▸ **Your objective**:
Return exactly the lines below, starting with the one that has "0.055 | 0.115 |" and going on through the one that has "0.051 | 0.042 |".

▸ **Extracted entries**:

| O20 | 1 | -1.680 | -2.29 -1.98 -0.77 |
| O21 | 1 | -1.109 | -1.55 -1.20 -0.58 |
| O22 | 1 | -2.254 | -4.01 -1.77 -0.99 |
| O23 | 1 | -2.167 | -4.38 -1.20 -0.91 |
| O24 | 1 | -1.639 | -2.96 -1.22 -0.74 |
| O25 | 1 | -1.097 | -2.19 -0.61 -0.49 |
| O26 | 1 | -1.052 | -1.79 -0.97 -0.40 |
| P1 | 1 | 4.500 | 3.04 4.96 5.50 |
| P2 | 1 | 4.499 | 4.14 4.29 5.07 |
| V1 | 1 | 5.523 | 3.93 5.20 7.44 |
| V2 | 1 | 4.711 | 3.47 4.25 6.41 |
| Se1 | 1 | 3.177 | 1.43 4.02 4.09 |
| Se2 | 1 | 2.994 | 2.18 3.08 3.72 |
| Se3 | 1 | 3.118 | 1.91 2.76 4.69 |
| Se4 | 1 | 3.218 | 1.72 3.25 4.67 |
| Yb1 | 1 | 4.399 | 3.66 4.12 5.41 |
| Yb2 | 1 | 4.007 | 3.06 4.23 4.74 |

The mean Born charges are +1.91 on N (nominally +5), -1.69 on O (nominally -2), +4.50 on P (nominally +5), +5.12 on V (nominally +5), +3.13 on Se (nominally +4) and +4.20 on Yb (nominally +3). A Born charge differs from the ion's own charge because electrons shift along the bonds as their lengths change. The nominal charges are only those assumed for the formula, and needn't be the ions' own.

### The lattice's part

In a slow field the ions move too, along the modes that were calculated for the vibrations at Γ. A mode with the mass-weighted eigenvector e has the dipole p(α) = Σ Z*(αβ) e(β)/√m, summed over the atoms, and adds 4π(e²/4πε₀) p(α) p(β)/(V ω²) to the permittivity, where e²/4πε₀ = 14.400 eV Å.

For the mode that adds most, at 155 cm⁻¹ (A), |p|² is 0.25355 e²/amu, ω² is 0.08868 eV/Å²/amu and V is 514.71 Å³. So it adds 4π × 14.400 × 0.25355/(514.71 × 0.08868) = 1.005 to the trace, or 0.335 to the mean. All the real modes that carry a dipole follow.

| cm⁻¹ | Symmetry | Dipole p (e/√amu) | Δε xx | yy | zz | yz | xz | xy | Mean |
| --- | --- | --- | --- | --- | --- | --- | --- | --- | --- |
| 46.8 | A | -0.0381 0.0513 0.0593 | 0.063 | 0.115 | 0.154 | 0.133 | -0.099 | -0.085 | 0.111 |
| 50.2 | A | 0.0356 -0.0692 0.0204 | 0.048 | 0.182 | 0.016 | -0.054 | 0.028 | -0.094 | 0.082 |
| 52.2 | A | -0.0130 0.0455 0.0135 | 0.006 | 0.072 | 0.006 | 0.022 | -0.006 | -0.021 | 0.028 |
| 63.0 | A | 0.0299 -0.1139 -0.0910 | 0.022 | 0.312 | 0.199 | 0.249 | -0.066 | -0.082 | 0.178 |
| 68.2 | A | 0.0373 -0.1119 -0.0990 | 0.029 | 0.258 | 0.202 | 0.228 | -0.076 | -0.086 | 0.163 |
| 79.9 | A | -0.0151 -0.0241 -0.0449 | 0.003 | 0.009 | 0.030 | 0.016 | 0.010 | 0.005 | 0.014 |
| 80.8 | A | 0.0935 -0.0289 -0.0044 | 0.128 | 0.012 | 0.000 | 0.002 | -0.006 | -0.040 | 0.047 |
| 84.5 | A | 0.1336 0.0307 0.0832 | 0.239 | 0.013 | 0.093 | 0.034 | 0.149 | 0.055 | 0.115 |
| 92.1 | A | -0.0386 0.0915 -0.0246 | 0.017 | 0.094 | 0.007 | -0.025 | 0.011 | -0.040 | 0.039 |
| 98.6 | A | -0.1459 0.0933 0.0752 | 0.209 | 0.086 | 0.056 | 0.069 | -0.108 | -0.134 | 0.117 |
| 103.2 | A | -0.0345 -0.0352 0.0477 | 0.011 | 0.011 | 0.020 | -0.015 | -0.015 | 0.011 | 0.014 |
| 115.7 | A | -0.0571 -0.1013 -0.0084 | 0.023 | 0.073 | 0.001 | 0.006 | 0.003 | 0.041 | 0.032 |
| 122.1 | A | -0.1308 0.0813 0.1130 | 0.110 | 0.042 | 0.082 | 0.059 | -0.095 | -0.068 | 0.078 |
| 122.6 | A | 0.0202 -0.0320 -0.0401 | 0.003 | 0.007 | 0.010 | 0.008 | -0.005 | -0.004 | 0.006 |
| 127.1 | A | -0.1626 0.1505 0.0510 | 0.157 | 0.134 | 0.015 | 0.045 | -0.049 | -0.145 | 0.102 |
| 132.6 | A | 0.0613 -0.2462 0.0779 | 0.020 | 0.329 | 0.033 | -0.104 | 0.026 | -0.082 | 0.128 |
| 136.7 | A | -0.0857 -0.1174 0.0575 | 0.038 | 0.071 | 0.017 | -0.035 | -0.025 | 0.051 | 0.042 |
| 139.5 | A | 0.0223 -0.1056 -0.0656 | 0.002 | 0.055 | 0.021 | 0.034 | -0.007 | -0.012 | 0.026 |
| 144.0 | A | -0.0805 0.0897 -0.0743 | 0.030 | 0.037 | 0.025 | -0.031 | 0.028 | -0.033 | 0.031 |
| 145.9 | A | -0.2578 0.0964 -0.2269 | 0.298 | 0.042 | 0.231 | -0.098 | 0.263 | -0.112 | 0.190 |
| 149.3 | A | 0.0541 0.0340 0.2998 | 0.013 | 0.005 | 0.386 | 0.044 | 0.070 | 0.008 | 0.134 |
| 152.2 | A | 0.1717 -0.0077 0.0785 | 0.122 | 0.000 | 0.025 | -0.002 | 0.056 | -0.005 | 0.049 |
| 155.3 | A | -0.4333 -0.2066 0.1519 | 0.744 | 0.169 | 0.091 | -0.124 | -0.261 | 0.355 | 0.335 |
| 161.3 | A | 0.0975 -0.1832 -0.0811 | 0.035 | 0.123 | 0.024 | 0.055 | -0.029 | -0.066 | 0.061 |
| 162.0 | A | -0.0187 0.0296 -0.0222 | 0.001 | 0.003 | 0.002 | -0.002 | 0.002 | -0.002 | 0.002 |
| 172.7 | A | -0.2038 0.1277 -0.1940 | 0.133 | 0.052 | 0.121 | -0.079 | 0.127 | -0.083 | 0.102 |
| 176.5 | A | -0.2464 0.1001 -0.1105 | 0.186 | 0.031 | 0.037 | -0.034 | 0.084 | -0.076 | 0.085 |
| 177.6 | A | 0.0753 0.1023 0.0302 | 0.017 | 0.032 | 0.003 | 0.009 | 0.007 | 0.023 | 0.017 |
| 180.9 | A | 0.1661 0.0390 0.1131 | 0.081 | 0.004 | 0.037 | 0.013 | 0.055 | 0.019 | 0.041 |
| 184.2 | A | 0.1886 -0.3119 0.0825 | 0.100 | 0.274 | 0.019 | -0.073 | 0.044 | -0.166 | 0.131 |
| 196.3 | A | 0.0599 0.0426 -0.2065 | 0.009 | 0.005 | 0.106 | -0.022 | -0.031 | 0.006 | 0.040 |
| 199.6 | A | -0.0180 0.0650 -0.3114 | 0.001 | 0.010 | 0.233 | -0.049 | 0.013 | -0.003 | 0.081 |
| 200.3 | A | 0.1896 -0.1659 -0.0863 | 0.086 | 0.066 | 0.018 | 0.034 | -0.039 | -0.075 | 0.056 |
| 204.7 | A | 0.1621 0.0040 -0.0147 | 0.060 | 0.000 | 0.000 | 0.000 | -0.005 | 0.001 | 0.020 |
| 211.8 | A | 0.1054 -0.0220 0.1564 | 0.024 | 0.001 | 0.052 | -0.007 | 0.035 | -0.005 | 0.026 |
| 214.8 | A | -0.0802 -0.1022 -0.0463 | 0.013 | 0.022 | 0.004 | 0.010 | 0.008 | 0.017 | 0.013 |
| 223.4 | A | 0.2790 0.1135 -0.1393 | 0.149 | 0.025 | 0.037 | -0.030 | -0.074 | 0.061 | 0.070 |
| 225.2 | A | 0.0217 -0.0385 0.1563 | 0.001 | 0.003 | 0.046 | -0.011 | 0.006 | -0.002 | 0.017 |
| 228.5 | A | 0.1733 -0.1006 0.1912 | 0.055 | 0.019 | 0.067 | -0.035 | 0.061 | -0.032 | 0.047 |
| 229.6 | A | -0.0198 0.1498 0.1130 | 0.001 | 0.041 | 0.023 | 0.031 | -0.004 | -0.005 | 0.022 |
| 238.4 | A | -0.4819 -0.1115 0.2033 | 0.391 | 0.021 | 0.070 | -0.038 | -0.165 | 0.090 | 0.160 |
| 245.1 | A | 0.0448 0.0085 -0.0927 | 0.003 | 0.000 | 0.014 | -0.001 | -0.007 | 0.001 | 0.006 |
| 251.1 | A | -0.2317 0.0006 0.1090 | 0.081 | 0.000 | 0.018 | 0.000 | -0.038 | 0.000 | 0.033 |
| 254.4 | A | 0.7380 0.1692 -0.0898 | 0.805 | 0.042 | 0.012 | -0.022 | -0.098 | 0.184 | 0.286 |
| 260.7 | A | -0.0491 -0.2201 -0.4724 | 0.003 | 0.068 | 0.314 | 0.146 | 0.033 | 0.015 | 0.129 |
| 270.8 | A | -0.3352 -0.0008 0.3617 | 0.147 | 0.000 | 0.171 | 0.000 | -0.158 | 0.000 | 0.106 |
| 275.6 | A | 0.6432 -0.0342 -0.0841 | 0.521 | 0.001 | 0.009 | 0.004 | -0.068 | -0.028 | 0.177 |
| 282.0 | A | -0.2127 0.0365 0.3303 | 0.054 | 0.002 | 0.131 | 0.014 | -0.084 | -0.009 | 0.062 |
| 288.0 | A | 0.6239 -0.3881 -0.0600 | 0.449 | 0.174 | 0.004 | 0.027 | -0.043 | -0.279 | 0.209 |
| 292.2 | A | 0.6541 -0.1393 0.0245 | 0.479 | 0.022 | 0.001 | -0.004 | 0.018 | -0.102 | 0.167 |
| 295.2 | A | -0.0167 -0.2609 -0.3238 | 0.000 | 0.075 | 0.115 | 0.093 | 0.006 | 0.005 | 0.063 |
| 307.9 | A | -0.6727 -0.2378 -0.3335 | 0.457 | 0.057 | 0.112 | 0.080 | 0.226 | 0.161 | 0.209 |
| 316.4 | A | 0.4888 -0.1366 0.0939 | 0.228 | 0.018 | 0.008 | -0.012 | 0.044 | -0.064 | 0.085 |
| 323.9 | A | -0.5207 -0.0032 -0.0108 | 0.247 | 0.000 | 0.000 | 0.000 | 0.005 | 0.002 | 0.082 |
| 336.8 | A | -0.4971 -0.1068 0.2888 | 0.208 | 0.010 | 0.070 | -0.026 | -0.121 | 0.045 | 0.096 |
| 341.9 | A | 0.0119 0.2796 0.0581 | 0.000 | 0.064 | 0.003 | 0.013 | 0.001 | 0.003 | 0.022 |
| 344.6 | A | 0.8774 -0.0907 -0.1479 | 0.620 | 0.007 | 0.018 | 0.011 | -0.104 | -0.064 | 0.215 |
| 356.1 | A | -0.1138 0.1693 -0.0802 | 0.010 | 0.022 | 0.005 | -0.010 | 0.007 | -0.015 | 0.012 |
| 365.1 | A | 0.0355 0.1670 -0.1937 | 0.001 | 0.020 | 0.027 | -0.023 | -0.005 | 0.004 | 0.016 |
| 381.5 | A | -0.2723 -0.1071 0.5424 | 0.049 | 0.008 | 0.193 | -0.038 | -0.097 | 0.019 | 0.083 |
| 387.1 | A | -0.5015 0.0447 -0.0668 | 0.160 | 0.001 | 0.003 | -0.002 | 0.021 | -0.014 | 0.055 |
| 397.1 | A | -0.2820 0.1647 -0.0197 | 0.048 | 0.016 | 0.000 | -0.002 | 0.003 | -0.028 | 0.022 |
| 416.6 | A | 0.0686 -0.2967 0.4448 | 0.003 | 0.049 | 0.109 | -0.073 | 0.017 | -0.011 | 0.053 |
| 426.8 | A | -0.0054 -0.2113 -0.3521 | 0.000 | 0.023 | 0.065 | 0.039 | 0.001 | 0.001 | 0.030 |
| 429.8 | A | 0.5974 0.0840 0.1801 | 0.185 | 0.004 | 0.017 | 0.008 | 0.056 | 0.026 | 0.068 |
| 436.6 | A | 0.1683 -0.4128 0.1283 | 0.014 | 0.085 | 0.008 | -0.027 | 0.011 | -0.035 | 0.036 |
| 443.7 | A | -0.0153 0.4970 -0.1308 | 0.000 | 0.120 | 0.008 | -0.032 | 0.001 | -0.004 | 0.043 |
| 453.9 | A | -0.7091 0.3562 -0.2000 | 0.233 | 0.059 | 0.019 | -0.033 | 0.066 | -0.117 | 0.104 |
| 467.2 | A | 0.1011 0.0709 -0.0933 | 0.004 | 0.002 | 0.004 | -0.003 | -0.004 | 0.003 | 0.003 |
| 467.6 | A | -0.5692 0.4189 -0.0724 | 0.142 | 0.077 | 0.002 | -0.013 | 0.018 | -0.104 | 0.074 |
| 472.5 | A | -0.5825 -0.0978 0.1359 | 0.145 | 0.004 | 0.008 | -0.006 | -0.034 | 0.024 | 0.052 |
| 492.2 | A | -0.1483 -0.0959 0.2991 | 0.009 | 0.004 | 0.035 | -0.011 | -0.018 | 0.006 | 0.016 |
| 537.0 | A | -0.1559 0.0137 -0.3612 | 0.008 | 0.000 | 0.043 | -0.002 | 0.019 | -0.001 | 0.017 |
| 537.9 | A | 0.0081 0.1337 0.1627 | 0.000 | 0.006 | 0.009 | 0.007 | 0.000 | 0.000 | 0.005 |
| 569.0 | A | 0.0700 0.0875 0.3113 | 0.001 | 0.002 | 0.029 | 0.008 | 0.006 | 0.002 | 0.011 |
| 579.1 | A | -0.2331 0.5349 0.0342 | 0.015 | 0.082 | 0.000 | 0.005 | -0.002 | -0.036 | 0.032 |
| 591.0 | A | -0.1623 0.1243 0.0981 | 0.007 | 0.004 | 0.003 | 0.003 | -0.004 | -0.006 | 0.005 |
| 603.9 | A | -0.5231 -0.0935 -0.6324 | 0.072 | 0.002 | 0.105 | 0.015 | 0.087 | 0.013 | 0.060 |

▸ **Answer space**:
| 84.5 | A | 0.1336 0.0307 0.0832 | 0.239 | 0.013 | 0.093 | 0.034 | 0.149 | 0.055 | 0.115 |
| 92.1 | A | -0.0386 0.0915 -0.0246 | 0.017 | 0.094 | 0.007 | -0.025 | 0.011 | -0.040 | 0.039 |
| 98.6 | A | -0.1459 0.0933 0.0752 | 0.209 | 0.086 | 0.056 | 0.069 | -0.108 | -0.134 | 0.117 |
| 103.2 | A | -0.0345 -0.0352 0.0477 | 0.011 | 0.011 | 0.020 | -0.015 | -0.015 | 0.011 | 0.014 |
| 115.7 | A | -0.0571 -0.1013 -0.0084 | 0.023 | 0.073 | 0.001 | 0.006 | 0.003 | 0.041 | 0.032 |
| 122.1 | A | -0.1308 0.0813 0.1130 | 0.110 | 0.042 | 0.082 | 0.059 | -0.095 | -0.068 | 0.078 |
| 122.6 | A | 0.0202 -0.0320 -0.0401 | 0.003 | 0.007 | 0.010 | 0.008 | -0.005 | -0.004 | 0.006 |
| 127.1 | A | -0.1626 0.1505 0.0510 | 0.157 | 0.134 | 0.015 | 0.045 | -0.049 | -0.145 | 0.102 |
| 132.6 | A | 0.0613 -0.2462 0.0779 | 0.020 | 0.329 | 0.033 | -0.104 | 0.026 | -0.082 | 0.128 |
| 136.7 | A | -0.0857 -0.1174 0.0575 | 0.038 | 0.071 | 0.017 | -0.035 | -0.025 | 0.051 | 0.042 |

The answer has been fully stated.